• TASK TO CARRY OUT: Give back the full set of entries that follows, exactly as written.

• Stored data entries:
+ + + + +
{"compound": "uncovered (111) face of iridium", "system": "Cl atom (in Cl3MoO; bonded to Mo, and to Ir of the surface; Cl-Mo 2.51 Å, Cl-surface Ir 2.40 Å) of reacted MoOCl4 (split into Cl3MoO (on Ir) and Cl (on Ir)), coverage 0.98 per nm²", "method": "RPBE ΔSCF on r2SCAN+rVV10 geometries", "remark": "its lab check passed, but had no case like this; other products may be lower", "Cl 2p3/2 core-level binding energy relative to E_F (calibrated against one experimental peak) [eV]": 198.27}
{"compound": "bare Cu(111)", "system": "Cl atom (bonded to 3 Cu of the surface; one of 3 alike) of reacted SbCl3 (split into Sb (on Cu) and 3 × Cl (on Cu)), coverage 1.14 per nm²", "method": "RPBE ΔSCF on r2SCAN+rVV10 geometries", "remark": "its lab check passed, but had no case like this; other products may be lower", "Cl 2p3/2 core-level binding energy relative to E_F (calibrated against one experimental peak) [eV]": 198.39}
{"compound": "clean Si(100)-p(2×2) with buckled dimers", "system": "Cl atom (bonded to Zr, and to Si of the surface; one of 2 alike) of intact adsorbed ZrCl4, coverage 0.85 per nm²", "method": "PBEsol ΔSCF on r2SCAN+rVV10 geometries", "remark": "its lab check passed, but had no case like this; partly dissociated, with a bond stretched by over 18%; at best metastable, as a reacted form is lower", "Cl 2p3/2 core-electron binding energy (CEBE) from the adsorbate-free substrate's vacuum level on a scale anchored to one measured line [eV]": 204.67}
{"compound": "β-Si3N4(0001) with 6.0 Cl and 6.0 NH per nm²", "system": "surface Cl atom (bonded to Si; level with the surface's top heavy atom; one of 9 alike)", "method": "r2SCAN ΔSCF on r2SCAN+rVV10 geometries", "remark": "its lab check passed, but had no case like this", "vacuum-referenced Cl 2p3/2 core-level binding energy calibrated against one experimental peak [eV]": 205.13}
{"compound": "bare Ru(0001)", "system": "Cl atom (bonded to Mo) of intact adsorbed MoCl5, coverage 0.99 per nm²", "method": "PBEsol ΔSCF on r2SCAN+rVV10 geometries", "remark": "its lab check passed, but had no case like this; a charge-transfer final state, so the main line may lie higher", "Cl 2p3/2 core-level binding energy relative to E_F (calibrated against one experimental peak) [eV]": 197.38}
{"compound": "clean (-111) face of ZrO2 in the monoclinic phase", "system": "Cl atom (bonded to Hf, and to Zr of the surface; one of 2 alike) of intact adsorbed HfCl4, coverage 0.75 per nm²", "method": "PBEsol ΔSCF on r2SCAN+rVV10 geometries", "remark": "its lab check passed, but had no case like this; partly dissociated, with a bond stretched by over 18%", "Cl 2p3/2 core-electron binding energy (CEBE) from the adsorbate-free substrate's vacuum level on a scale anchored to one measured line [eV]": 203.59}
{"compound": "Si0.5Ge0.5(100)-2×1 with 1 ML of H (one on every dimer atom)", "system": "Cl atom (in Cl3Hf; bonded to Hf; one of 3 alike) of the adsorbed product of the step Si-H* + HfCl4 → Si-HfCl3* + HCl, coverage 0.82 per nm²", "method": "r2SCAN ΔSCF on r2SCAN+rVV10 geometries", "remark": "its lab check passed, but had no case like this; one random arrangement of the alloy; the product may have lower forms", "Cl 2p3/2 core-electron binding energy (CEBE) from the adsorbate-free substrate's vacuum level on a scale anchored to one measured line [eV]": 204.32}
{"compound": "hydroxylated m-HfO2(-111) slab with 2.3 singly coordinated and 2.3 bridge-bonded OH groups per nm² of surface", "system": "Cl atom (in Cl3Ti; bonded to Ti, and to Hf of the surface; one of 2 alike) of the adsorbed product of the step O-H* + TiCl4 → O-TiCl3* + HCl, coverage 0.76 per nm²", "method": "PBEsol ΔSCF on r2SCAN+rVV10 geometries", "remark": "its lab check passed, but had no case like this; the product may have lower forms", "Cl 2p3/2 core-electron binding energy (CEBE) from the adsorbate-free substrate's vacuum level on a scale anchored to one measured line [eV]": 203.93}
{"compound": "bare NiSi(010), in the setting Pnma, whose b is the shortest axis", "system": "Cl atom (bonded to Si of the surface; Cl-surface Si 2.18 Å) of reacted GeCl4 (split into Cl3Ge (on Ni and Si) and Cl (on Si)), coverage 0.89 per nm²", "method": "RPBE ΔSCF on r2SCAN+rVV10 geometries", "remark": "its lab check passed, but had no case like this; the thin slab distorts; the surface is metastable, as it has a lower form; other products may be lower", "Cl 2p3/2 core-level binding energy relative to E_F (calibrated against one experimental peak) [eV]": 199.03}
{"compound": "uncovered (110) face of molybdenum", "system": "Cl atom (bonded to 3 Mo of the surface) of the adsorbed product of the step TiCl4 → TiCl3* + Cl*, coverage 0.89 per nm²", "method": "RPBE ΔSCF on r2SCAN+rVV10 geometries", "remark": "its lab check passed, but had no case like this; the product may have lower forms", "Cl 2p3/2 core-level binding energy relative to E_F (calibrated against one experimental peak) [eV]": 199.41}
{"compound": "bare, unpassivated (110) NiAl", "system": "Cl atom (bonded to Al and 2 Ni of the surface) of reacted SnCl4 (split into Cl3Sn (on Al and Ni) and Cl (on Al and Ni)), coverage 1.08 per nm²", "method": "RPBE ΔSCF on r2SCAN+rVV10 geometries", "remark": "its lab check passed, but had no case like this; other products may be lower", "Cl 2p3/2 core-level binding energy relative to E_F (calibrated against one experimental peak) [eV]": 198.91}
{"compound": "(101) surface of α-cristobalite SiO2 with a single-silanol density of 4.9 nm⁻²", "system": "Cl atom (in Cl2OV; bonded to V; one of 2 alike) of the adsorbed product of the step O-H* + VOCl3 → O-VOCl2* + HCl, coverage 0.61 per nm²", "method": "r2SCAN ΔSCF on r2SCAN+rVV10 geometries", "remark": "its lab check passed, but had no case like this; the product may have lower forms", "Cl 2p3/2 core-electron binding energy (CEBE) from the adsorbate-free substrate's vacuum level on a scale anchored to one measured line [eV]": 205.55}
+ + + + +
• TASK SOLUTION:
{"compound": "uncovered (111) face of iridium", "system": "Cl atom (in Cl3MoO; bonded to Mo, and to Ir of the surface; Cl-Mo 2.51 Å, Cl-surface Ir 2.40 Å) of reacted MoOCl4 (split into Cl3MoO (on Ir) and Cl (on Ir)), coverage 0.98 per nm²", "method": "RPBE ΔSCF on r2SCAN+rVV10 geometries", "remark": "its lab check passed, but had no case like this; other products may be lower", "Cl 2p3/2 core-level binding energy relative to E_F (calibrated against one experimental peak) [eV]": 198.27}
{"compound": "bare Cu(111)", "system": "Cl atom (bonded to 3 Cu of the surface; one of 3 alike) of reacted SbCl3 (split into Sb (on Cu) and 3 × Cl (on Cu)), coverage 1.14 per nm²", "method": "RPBE ΔSCF on r2SCAN+rVV10 geometries", "remark": "its lab check passed, but had no case like this; other products may be lower", "Cl 2p3/2 core-level binding energy relative to E_F (calibrated against one experimental peak) [eV]": 198.39}
{"compound": "clean Si(100)-p(2×2) with buckled dimers", "system": "Cl atom (bonded to Zr, and to Si of the surface; one of 2 alike) of intact adsorbed ZrCl4, coverage 0.85 per nm²", "method": "PBEsol ΔSCF on r2SCAN+rVV10 geometries", "remark": "its lab check passed, but had no case like this; partly dissociated, with a bond stretched by over 18%; at best metastable, as a reacted form is lower", "Cl 2p3/2 core-electron binding energy (CEBE) from the adsorbate-free substrate's vacuum level on a scale anchored to one measured line [eV]": 204.67}
{"compound": "β-Si3N4(0001) with 6.0 Cl and 6.0 NH per nm²", "system": "surface Cl atom (bonded to Si; level with the surface's top heavy atom; one of 9 alike)", "method": "r2SCAN ΔSCF on r2SCAN+rVV10 geometries", "remark": "its lab check passed, but had no case like this", "vacuum-referenced Cl 2p3/2 core-level binding energy calibrated against one experimental peak [eV]": 205.13}
{"compound": "bare Ru(0001)", "system": "Cl atom (bonded to Mo) of intact adsorbed MoCl5, coverage 0.99 per nm²", "method": "PBEsol ΔSCF on r2SCAN+rVV10 geometries", "remark": "its lab check passed, but had no case like this; a charge-transfer final state, so the main line may lie higher", "Cl 2p3/2 core-level binding energy relative to E_F (calibrated against one experimental peak) [eV]": 197.38}
{"compound": "clean (-111) face of ZrO2 in the monoclinic phase", "system": "Cl atom (bonded to Hf, and to Zr of the surface; one of 2 alike) of intact adsorbed HfCl4, coverage 0.75 per nm²", "method": "PBEsol ΔSCF on r2SCAN+rVV10 geometries", "remark": "its lab check passed, but had no case like this; partly dissociated, with a bond stretched by over 18%", "Cl 2p3/2 core-electron binding energy (CEBE) from the adsorbate-free substrate's vacuum level on a scale anchored to one measured line [eV]": 203.59}
{"compound": "Si0.5Ge0.5(100)-2×1 with 1 ML of H (one on every dimer atom)", "system": "Cl atom (in Cl3Hf; bonded to Hf; one of 3 alike) of the adsorbed product of the step Si-H* + HfCl4 → Si-HfCl3* + HCl, coverage 0.82 per nm²", "method": "r2SCAN ΔSCF on r2SCAN+rVV10 geometries", "remark": "its lab check passed, but had no case like this; one random arrangement of the alloy; the product may have lower forms", "Cl 2p3/2 core-electron binding energy (CEBE) from the adsorbate-free substrate's vacuum level on a scale anchored to one measured line [eV]": 204.32}
{"compound": "hydroxylated m-HfO2(-111) slab with 2.3 singly coordinated and 2.3 bridge-bonded OH groups per nm² of surface", "system": "Cl atom (in Cl3Ti; bonded to Ti, and to Hf of the surface; one of 2 alike) of the adsorbed product of the step O-H* + TiCl4 → O-TiCl3* + HCl, coverage 0.76 per nm²", "method": "PBEsol ΔSCF on r2SCAN+rVV10 geometries", "remark": "its lab check passed, but had no case like this; the product may have lower forms", "Cl 2p3/2 core-electron binding energy (CEBE) from the adsorbate-free substrate's vacuum level on a scale anchored to one measured line [eV]": 203.93}
{"compound": "bare NiSi(010), in the setting Pnma, whose b is the shortest axis", "system": "Cl atom (bonded to Si of the surface; Cl-surface Si 2.18 Å) of reacted GeCl4 (split into Cl3Ge (on Ni and Si) and Cl (on Si)), coverage 0.89 per nm²", "method": "RPBE ΔSCF on r2SCAN+rVV10 geometries", "remark": "its lab check passed, but had no case like this; the thin slab distorts; the surface is metastable, as it has a lower form; other products may be lower", "Cl 2p3/2 core-level binding energy relative to E_F (calibrated against one experimental peak) [eV]": 199.03}
{"compound": "uncovered (110) face of molybdenum", "system": "Cl atom (bonded to 3 Mo of the surface) of the adsorbed product of the step TiCl4 → TiCl3* + Cl*, coverage 0.89 per nm²", "method": "RPBE ΔSCF on r2SCAN+rVV10 geometries", "remark": "its lab check passed, but had no case like this; the product may have lower forms", "Cl 2p3/2 core-level binding energy relative to E_F (calibrated against one experimental peak) [eV]": 199.41}
{"compound": "bare, unpassivated (110) NiAl", "system": "Cl atom (bonded to Al and 2 Ni of the surface) of reacted SnCl4 (split into Cl3Sn (on Al and Ni) and Cl (on Al and Ni)), coverage 1.08 per nm²", "method": "RPBE ΔSCF on r2SCAN+rVV10 geometries", "remark": "its lab check passed, but had no case like this; other products may be lower", "Cl 2p3/2 core-level binding energy relative to E_F (calibrated against one experimental peak) [eV]": 198.91}
{"compound": "(101) surface of α-cristobalite SiO2 with a single-silanol density of 4.9 nm⁻²", "system": "Cl atom (in Cl2OV; bonded to V; one of 2 alike) of the adsorbed product of the step O-H* + VOCl3 → O-VOCl2* + HCl, coverage 0.61 per nm²", "method": "r2SCAN ΔSCF on r2SCAN+rVV10 geometries", "remark": "its lab check passed, but had no case like this; the product may have lower forms", "Cl 2p3/2 core-electron binding energy (CEBE) from the adsorbate-free substrate's vacuum level on a scale anchored to one measured line [eV]": 205.55}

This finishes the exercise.